** What you have to do **
The answer consists of one number: how many lines of the data below include the string "symmetry".

[[ Task data, beginning ]]

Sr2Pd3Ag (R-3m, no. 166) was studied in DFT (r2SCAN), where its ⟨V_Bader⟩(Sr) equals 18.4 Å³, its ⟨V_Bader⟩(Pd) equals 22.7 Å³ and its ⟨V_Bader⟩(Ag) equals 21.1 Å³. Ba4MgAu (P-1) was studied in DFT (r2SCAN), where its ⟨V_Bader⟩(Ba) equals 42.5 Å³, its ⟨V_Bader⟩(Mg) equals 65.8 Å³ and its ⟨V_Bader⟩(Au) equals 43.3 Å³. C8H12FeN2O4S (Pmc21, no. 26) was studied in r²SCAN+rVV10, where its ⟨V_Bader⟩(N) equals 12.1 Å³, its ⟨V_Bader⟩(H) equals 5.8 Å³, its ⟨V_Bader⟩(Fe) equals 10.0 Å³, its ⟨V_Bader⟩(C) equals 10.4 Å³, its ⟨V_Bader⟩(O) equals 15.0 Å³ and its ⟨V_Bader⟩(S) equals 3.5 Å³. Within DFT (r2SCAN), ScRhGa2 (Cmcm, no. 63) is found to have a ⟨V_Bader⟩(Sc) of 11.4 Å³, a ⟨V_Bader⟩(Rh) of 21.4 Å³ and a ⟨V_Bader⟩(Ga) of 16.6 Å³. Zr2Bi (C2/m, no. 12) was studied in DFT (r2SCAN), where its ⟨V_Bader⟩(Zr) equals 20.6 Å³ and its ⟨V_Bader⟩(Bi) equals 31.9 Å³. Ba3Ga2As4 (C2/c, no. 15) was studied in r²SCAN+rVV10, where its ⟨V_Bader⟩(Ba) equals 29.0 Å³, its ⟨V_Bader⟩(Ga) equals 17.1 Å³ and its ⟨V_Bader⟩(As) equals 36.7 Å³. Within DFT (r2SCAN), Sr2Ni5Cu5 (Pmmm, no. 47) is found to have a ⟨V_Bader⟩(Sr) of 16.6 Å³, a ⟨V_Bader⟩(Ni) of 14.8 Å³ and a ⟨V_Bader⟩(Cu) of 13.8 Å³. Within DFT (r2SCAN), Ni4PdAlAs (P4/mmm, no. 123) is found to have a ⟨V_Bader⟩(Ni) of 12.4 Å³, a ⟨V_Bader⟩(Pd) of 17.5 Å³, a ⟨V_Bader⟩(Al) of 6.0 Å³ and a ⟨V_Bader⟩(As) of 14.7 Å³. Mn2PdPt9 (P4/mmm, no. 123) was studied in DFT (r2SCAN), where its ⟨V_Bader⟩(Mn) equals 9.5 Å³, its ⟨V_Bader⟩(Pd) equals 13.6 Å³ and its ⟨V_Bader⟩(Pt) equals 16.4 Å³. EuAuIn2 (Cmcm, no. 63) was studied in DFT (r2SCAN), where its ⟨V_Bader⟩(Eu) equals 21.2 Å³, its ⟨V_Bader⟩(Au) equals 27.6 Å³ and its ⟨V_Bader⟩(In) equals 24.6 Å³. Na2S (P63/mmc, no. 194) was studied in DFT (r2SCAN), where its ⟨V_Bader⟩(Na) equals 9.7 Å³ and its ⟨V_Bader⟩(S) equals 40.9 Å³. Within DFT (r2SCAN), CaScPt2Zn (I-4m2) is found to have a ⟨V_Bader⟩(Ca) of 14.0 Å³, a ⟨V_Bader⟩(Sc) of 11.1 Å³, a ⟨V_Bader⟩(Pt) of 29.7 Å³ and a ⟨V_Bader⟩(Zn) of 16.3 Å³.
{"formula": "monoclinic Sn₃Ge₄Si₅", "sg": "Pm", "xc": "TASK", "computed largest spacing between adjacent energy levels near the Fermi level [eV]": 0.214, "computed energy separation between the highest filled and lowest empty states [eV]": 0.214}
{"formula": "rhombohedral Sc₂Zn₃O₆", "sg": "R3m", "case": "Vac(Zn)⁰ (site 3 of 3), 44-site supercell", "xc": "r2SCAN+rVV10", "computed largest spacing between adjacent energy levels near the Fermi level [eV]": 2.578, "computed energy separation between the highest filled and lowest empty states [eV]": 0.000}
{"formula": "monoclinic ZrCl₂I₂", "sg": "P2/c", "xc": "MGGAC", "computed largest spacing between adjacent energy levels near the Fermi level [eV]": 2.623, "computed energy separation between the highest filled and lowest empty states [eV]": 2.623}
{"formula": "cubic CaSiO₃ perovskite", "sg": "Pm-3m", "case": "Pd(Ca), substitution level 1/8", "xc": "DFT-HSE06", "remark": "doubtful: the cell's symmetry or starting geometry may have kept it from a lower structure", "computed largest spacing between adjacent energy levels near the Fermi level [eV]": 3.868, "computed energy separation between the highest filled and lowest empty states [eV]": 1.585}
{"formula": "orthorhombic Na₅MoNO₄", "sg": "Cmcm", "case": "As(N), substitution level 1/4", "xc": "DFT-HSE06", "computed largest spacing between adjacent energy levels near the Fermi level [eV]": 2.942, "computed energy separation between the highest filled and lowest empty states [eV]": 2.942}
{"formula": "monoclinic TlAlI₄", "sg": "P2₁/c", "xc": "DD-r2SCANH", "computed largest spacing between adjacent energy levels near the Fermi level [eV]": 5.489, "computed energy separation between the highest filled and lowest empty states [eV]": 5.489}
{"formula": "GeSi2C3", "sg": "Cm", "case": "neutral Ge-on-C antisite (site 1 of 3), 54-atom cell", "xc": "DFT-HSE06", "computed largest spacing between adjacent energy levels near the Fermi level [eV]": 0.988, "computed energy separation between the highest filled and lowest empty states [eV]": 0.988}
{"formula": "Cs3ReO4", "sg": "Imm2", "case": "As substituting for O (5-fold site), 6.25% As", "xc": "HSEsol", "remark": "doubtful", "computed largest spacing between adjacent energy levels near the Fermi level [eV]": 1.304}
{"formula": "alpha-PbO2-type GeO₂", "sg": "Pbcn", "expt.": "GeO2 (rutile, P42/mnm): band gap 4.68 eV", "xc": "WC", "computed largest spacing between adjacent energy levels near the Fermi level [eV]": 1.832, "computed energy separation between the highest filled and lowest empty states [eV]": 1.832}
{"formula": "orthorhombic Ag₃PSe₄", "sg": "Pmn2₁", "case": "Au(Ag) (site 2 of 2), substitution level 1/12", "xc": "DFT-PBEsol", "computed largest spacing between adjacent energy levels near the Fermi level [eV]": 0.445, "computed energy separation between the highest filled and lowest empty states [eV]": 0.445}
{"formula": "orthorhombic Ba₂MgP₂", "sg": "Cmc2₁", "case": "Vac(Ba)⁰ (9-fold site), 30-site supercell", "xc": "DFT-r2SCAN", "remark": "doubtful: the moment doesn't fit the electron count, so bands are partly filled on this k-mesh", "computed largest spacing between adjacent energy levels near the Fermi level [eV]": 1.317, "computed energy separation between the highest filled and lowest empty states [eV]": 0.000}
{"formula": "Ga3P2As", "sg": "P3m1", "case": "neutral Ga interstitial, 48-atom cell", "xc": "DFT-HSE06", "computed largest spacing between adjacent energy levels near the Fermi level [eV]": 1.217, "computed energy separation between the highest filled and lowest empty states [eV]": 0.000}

[[ Task data, end ]]
[[ Task data, beginning ]]

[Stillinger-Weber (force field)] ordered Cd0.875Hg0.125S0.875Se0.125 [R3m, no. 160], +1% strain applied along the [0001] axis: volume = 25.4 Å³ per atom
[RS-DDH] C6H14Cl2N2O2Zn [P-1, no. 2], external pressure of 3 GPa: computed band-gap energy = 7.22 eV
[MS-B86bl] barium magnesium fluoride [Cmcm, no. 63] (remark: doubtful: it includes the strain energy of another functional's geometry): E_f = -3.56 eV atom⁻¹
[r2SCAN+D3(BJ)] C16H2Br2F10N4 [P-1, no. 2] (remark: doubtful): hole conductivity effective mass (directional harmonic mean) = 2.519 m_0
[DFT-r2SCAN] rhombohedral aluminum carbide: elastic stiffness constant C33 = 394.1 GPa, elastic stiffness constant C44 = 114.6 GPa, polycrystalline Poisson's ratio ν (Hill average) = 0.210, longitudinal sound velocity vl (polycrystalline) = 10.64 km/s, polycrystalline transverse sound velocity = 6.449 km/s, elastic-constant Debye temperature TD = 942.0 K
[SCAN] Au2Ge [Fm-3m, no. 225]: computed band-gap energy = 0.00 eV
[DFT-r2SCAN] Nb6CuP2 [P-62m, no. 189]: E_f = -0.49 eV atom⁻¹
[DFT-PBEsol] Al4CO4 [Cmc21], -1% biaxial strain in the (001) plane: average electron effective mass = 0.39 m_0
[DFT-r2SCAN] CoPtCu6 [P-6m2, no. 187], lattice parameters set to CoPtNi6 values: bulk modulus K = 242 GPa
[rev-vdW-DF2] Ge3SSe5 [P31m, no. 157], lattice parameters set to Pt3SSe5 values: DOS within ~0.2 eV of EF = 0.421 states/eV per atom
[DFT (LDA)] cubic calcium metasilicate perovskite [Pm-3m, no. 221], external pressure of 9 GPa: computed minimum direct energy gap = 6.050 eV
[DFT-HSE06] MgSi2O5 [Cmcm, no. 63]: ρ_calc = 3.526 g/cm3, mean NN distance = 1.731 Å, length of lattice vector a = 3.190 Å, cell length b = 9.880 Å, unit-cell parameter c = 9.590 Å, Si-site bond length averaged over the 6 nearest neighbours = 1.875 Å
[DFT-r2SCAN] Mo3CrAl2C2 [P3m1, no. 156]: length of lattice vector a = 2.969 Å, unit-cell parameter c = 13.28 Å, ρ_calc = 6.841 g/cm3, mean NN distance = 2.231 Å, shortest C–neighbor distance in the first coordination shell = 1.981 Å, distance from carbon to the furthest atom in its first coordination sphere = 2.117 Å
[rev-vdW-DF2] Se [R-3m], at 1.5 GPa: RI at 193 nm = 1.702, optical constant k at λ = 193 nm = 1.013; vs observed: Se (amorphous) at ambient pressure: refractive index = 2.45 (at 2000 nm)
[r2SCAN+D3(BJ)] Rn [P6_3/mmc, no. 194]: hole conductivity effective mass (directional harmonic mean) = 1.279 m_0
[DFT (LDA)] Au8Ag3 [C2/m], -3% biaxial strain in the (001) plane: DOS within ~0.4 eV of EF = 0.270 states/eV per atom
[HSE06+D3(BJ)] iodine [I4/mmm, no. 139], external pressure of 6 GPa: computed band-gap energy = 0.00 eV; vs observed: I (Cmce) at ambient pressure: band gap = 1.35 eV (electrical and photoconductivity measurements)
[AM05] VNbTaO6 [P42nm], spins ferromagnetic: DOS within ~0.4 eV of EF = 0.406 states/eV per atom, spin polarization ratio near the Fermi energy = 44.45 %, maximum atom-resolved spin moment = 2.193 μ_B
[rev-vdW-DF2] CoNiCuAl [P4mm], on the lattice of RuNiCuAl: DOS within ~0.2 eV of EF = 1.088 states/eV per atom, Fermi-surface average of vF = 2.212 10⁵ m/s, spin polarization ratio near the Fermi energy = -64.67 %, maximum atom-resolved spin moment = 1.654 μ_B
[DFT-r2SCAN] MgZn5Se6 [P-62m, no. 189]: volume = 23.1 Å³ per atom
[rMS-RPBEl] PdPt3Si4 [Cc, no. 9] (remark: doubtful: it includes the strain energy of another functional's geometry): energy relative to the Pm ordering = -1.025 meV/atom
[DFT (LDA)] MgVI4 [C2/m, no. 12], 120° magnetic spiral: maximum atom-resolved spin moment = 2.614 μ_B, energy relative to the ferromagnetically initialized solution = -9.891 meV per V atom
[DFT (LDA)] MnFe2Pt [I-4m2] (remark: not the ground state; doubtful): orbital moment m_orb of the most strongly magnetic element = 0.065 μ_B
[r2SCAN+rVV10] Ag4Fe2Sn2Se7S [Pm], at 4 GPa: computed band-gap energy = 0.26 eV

[[ Task data, end ]]
[[ Task data, beginning ]]

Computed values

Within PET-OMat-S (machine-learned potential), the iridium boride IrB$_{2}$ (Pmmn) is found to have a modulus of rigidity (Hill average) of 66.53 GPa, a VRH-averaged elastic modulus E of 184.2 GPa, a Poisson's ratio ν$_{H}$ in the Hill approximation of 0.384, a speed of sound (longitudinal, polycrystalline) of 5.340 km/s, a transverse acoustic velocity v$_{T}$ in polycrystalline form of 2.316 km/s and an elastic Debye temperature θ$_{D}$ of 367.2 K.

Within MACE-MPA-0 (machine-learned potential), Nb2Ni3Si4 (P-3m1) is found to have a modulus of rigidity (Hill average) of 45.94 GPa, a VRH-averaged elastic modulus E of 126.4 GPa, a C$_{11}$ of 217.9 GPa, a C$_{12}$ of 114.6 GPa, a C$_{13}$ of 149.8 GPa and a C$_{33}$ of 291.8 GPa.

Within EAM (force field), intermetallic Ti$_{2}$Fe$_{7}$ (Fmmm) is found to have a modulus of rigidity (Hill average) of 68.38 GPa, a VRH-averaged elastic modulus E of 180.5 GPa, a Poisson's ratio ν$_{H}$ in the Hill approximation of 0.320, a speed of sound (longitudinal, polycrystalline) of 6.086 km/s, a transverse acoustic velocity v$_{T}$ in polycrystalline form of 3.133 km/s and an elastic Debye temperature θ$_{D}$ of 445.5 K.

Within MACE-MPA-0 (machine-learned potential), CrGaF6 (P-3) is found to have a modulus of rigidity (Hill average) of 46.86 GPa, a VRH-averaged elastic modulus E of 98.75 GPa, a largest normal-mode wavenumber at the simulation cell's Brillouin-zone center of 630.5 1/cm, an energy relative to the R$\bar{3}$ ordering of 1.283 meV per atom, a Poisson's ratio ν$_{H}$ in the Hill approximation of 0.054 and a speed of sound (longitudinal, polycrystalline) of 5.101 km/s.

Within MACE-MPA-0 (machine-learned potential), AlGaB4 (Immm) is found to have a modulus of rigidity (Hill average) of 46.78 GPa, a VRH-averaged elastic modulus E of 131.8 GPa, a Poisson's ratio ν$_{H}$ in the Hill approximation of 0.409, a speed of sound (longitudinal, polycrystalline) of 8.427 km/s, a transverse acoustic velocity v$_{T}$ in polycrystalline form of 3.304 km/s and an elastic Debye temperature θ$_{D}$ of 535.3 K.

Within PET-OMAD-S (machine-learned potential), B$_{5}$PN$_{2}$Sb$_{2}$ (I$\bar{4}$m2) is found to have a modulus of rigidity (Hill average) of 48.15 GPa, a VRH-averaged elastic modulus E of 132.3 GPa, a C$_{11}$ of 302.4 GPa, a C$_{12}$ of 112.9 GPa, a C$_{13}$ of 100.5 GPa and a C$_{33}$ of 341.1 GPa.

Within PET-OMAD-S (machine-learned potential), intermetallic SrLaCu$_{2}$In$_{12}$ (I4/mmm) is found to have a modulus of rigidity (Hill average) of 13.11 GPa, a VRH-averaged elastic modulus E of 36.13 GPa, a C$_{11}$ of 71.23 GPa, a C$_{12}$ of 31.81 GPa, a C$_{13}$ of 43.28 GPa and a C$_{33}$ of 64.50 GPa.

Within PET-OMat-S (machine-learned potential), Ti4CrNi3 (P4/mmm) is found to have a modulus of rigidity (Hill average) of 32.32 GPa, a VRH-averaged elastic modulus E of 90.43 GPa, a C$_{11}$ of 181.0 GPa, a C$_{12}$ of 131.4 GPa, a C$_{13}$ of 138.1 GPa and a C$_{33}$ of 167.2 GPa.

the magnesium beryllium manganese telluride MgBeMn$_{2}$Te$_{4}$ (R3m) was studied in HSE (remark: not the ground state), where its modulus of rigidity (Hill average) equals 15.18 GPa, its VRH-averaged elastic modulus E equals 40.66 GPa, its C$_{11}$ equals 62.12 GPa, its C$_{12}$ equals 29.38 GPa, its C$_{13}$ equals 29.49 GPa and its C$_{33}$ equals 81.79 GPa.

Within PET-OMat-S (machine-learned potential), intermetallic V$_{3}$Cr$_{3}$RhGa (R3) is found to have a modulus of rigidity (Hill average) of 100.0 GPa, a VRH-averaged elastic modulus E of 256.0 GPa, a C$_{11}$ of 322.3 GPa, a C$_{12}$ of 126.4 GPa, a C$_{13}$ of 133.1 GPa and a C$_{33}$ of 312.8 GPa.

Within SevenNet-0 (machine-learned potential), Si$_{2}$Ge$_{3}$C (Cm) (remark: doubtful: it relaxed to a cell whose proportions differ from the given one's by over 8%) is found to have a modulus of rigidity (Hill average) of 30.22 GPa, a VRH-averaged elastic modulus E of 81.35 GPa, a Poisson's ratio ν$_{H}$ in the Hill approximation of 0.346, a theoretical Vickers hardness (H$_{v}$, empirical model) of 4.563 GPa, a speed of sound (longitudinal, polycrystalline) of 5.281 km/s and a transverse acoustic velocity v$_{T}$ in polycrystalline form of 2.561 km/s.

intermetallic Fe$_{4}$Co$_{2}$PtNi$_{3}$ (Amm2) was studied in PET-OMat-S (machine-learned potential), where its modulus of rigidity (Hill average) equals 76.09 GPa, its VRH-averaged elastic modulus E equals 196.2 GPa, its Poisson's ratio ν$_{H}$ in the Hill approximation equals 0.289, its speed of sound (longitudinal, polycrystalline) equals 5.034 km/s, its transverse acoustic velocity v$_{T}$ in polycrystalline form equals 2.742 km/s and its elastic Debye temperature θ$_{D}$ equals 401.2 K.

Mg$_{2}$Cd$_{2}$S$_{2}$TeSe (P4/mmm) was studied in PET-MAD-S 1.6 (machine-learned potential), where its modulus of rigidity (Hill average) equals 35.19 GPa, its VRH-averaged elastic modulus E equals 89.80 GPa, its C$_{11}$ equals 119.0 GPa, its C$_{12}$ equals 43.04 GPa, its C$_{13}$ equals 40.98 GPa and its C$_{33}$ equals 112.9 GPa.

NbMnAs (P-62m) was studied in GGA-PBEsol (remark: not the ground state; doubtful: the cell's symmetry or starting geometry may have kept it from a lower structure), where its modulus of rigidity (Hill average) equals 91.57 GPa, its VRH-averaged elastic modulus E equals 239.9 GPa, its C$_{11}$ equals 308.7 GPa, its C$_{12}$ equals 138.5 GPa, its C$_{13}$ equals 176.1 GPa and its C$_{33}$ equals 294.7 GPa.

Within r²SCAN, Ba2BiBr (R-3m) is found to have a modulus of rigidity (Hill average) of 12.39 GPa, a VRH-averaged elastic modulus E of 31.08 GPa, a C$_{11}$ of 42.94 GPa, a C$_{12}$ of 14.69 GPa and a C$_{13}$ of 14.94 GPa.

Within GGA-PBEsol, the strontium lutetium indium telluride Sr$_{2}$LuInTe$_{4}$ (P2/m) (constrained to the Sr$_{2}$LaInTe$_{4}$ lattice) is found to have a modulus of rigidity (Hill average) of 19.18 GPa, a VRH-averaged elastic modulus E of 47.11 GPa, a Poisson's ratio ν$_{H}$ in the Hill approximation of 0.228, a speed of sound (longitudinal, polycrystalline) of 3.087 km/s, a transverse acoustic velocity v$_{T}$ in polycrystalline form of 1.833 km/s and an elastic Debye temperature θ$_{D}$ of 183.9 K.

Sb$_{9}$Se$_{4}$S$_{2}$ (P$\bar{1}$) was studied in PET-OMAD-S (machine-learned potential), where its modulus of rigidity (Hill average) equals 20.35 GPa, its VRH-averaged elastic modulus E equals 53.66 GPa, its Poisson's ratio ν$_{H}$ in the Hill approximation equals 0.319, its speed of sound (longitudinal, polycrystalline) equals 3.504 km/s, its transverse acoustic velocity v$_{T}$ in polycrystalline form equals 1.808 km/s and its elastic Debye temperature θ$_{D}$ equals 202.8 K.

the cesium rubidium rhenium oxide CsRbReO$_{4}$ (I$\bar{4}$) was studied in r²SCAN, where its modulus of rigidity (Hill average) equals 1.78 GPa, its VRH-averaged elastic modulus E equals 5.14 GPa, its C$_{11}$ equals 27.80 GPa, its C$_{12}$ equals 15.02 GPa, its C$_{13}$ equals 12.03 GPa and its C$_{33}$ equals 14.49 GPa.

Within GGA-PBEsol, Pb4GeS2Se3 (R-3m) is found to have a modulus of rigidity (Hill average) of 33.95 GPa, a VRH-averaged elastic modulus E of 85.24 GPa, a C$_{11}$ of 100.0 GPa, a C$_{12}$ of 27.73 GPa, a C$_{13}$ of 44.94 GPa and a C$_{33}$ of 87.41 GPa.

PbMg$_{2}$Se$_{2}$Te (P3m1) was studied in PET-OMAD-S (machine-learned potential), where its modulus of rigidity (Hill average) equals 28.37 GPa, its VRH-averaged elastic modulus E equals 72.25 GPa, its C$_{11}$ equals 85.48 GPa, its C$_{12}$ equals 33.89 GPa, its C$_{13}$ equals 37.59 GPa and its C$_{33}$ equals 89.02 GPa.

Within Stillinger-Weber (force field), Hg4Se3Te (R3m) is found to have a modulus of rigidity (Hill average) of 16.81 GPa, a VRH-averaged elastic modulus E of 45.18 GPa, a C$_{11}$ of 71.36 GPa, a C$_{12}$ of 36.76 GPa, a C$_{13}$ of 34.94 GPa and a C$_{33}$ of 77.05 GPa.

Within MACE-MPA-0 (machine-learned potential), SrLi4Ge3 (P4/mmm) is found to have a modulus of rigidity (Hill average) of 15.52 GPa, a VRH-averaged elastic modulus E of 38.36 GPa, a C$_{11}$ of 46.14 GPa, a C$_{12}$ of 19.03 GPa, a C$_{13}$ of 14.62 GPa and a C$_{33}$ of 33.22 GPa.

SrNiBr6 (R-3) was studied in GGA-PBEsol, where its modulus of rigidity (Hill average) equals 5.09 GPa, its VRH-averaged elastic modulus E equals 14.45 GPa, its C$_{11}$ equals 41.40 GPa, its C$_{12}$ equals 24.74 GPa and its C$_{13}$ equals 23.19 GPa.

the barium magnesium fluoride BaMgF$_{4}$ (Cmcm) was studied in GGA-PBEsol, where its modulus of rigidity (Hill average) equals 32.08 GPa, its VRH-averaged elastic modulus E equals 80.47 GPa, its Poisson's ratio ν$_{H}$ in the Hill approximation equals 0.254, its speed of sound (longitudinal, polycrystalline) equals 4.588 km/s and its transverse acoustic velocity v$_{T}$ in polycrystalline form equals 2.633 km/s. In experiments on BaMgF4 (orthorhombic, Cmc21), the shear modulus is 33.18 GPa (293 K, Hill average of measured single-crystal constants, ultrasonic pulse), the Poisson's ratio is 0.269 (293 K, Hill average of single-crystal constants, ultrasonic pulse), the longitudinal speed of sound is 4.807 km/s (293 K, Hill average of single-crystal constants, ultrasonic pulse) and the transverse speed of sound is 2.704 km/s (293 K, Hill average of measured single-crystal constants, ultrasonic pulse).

[[ Task data, end ]]

** Solution to this task **
2